### WORK INSTRUCTIONS
Look below for the line containing "A: The net magnetic"; from there, print each line exactly up to and including the line containing "A: The H–O nearest-neighbor", and stop.

[Data entries]

----------------

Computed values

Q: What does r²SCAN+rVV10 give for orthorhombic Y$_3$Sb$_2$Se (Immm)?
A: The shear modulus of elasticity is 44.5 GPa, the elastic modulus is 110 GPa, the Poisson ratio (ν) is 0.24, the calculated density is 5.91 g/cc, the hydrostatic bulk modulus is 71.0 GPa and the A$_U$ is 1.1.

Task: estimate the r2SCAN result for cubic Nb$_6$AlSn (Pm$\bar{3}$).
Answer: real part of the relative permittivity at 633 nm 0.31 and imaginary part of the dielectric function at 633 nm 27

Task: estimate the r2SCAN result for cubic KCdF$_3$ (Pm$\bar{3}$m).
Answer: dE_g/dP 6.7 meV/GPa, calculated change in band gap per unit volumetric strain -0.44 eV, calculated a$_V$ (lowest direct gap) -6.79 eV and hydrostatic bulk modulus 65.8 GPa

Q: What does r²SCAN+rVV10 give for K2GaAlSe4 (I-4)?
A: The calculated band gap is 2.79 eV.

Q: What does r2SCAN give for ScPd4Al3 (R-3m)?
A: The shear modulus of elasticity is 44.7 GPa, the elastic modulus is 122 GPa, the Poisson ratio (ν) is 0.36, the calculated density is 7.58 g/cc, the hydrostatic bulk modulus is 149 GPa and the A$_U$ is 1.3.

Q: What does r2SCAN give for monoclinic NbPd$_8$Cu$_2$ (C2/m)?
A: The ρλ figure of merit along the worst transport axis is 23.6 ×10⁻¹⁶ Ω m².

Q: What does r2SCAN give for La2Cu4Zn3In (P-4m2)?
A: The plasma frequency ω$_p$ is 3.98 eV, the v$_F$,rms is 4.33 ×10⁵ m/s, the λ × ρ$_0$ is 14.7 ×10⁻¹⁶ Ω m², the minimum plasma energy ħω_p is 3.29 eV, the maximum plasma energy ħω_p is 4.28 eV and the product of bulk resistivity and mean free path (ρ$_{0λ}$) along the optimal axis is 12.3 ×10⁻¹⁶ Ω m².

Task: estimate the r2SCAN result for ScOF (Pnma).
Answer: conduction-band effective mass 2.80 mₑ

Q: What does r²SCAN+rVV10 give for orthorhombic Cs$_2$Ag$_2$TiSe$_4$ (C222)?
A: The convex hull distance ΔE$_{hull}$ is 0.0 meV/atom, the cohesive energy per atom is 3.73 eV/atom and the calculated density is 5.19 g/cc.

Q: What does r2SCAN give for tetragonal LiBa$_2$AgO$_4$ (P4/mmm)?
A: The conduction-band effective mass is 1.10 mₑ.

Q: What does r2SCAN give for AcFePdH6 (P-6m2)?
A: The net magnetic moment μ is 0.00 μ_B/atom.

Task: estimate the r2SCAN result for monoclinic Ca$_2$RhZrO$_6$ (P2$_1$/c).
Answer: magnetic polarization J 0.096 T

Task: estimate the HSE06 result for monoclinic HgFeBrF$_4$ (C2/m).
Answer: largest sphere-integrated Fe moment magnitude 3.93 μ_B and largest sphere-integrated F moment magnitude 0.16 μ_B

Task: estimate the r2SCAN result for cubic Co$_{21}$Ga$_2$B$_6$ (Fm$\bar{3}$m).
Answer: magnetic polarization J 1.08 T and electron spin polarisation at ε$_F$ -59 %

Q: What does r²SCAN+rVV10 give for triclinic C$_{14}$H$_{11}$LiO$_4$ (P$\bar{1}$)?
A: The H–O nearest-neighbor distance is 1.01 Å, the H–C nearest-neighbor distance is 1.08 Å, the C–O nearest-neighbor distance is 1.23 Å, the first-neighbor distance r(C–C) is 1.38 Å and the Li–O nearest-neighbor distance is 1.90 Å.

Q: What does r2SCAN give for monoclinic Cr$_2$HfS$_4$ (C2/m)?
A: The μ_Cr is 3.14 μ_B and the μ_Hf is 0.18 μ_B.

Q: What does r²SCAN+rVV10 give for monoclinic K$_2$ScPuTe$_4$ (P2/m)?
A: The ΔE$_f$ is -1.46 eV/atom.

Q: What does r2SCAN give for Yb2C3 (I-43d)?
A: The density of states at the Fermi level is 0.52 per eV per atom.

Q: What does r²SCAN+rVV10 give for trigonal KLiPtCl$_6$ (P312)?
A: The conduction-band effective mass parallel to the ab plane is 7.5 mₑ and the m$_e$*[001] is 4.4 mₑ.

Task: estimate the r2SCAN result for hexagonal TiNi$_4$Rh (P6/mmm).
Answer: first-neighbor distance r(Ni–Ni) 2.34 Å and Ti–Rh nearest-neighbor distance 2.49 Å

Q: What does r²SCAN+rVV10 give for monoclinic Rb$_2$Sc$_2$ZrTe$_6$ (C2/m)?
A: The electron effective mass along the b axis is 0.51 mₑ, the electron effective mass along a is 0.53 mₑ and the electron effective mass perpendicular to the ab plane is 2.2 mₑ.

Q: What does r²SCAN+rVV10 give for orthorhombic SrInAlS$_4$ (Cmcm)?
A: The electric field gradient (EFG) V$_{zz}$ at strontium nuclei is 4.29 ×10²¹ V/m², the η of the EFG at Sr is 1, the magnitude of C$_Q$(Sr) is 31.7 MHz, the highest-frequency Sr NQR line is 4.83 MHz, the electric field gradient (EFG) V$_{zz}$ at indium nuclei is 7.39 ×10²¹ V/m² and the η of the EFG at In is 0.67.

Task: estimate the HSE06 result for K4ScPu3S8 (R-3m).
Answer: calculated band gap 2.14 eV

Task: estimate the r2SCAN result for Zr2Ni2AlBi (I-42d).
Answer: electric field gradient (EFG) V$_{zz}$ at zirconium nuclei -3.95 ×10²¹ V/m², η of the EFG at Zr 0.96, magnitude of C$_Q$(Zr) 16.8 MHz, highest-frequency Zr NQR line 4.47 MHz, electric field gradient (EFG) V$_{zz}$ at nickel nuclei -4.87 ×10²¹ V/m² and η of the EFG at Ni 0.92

----------------

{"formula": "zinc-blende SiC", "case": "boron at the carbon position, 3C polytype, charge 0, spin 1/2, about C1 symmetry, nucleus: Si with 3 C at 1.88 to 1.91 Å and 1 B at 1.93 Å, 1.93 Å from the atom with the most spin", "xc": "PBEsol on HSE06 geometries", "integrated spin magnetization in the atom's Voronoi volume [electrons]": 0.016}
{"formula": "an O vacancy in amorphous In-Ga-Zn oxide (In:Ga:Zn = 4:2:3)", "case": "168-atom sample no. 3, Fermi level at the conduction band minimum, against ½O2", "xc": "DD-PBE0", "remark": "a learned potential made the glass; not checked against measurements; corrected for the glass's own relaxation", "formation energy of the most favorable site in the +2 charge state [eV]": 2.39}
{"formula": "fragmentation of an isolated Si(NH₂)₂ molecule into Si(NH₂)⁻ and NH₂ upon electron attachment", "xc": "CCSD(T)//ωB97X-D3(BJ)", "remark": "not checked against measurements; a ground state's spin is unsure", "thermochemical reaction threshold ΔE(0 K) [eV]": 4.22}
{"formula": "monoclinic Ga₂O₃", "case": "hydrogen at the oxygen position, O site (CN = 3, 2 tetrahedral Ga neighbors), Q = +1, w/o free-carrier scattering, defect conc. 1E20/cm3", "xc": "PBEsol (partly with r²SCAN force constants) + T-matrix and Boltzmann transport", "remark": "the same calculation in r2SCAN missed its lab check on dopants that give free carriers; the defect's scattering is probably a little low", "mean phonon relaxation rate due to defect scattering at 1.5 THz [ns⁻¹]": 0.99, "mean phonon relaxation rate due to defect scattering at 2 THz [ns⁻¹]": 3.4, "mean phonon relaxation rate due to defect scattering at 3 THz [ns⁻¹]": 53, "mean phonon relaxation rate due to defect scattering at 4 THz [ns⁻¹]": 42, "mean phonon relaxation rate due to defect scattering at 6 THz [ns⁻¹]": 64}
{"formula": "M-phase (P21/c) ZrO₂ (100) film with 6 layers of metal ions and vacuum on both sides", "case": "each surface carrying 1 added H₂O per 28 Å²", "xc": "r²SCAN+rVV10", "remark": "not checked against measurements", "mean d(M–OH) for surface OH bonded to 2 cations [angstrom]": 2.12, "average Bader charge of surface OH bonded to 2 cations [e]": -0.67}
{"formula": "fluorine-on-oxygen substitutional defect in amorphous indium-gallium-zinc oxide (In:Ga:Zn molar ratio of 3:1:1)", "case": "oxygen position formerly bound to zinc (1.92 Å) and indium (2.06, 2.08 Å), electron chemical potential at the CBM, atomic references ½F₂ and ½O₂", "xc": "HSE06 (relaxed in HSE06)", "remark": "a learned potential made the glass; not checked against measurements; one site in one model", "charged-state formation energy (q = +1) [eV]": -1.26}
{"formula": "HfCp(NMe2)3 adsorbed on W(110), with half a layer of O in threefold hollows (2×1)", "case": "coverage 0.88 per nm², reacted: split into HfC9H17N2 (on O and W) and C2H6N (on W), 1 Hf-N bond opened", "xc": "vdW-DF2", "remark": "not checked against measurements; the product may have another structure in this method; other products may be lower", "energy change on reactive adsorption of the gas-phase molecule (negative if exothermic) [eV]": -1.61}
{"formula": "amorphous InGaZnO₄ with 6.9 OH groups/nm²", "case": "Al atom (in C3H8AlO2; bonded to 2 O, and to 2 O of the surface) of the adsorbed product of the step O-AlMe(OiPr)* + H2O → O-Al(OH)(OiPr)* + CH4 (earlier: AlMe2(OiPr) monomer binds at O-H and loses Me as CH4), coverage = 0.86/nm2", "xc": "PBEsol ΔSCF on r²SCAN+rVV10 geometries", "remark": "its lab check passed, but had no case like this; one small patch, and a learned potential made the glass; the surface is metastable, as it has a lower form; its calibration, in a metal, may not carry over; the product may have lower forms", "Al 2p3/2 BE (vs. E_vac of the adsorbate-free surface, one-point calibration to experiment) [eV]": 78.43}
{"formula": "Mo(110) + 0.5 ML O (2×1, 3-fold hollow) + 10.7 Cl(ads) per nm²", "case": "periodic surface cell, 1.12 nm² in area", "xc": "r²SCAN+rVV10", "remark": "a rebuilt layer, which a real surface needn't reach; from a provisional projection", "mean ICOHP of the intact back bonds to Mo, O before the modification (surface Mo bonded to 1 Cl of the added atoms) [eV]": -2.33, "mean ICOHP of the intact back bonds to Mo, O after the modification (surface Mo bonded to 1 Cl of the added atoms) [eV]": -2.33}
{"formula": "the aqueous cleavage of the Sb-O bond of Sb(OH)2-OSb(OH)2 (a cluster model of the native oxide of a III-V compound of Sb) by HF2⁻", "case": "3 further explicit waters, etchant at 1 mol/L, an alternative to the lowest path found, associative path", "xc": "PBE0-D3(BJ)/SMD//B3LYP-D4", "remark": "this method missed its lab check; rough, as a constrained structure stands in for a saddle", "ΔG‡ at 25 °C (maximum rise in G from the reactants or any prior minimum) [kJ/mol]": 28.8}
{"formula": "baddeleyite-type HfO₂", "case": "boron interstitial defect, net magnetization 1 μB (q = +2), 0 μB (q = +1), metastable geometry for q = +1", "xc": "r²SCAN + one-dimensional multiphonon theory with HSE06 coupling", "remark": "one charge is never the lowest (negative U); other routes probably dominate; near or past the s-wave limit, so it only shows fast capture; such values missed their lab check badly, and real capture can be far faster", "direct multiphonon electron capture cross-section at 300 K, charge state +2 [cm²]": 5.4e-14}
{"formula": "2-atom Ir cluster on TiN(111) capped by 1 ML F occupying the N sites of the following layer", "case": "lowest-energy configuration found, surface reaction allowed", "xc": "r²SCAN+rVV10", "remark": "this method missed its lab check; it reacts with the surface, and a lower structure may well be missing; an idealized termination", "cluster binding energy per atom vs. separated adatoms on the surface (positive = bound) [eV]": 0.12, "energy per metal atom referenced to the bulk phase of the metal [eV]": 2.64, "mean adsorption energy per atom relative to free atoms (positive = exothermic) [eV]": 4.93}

----------------

### TASK OUTPUT
A: The net magnetic moment μ is 0.00 μ_B/atom.

Task: estimate the r2SCAN result for monoclinic Ca$_2$RhZrO$_6$ (P2$_1$/c).
Answer: magnetic polarization J 0.096 T

Task: estimate the HSE06 result for monoclinic HgFeBrF$_4$ (C2/m).
Answer: largest sphere-integrated Fe moment magnitude 3.93 μ_B and largest sphere-integrated F moment magnitude 0.16 μ_B

Task: estimate the r2SCAN result for cubic Co$_{21}$Ga$_2$B$_6$ (Fm$\bar{3}$m).
Answer: magnetic polarization J 1.08 T and electron spin polarisation at ε$_F$ -59 %

Q: What does r²SCAN+rVV10 give for triclinic C$_{14}$H$_{11}$LiO$_4$ (P$\bar{1}$)?
A: The H–O nearest-neighbor distance is 1.01 Å, the H–C nearest-neighbor distance is 1.08 Å, the C–O nearest-neighbor distance is 1.23 Å, the first-neighbor distance r(C–C) is 1.38 Å and the Li–O nearest-neighbor distance is 1.90 Å.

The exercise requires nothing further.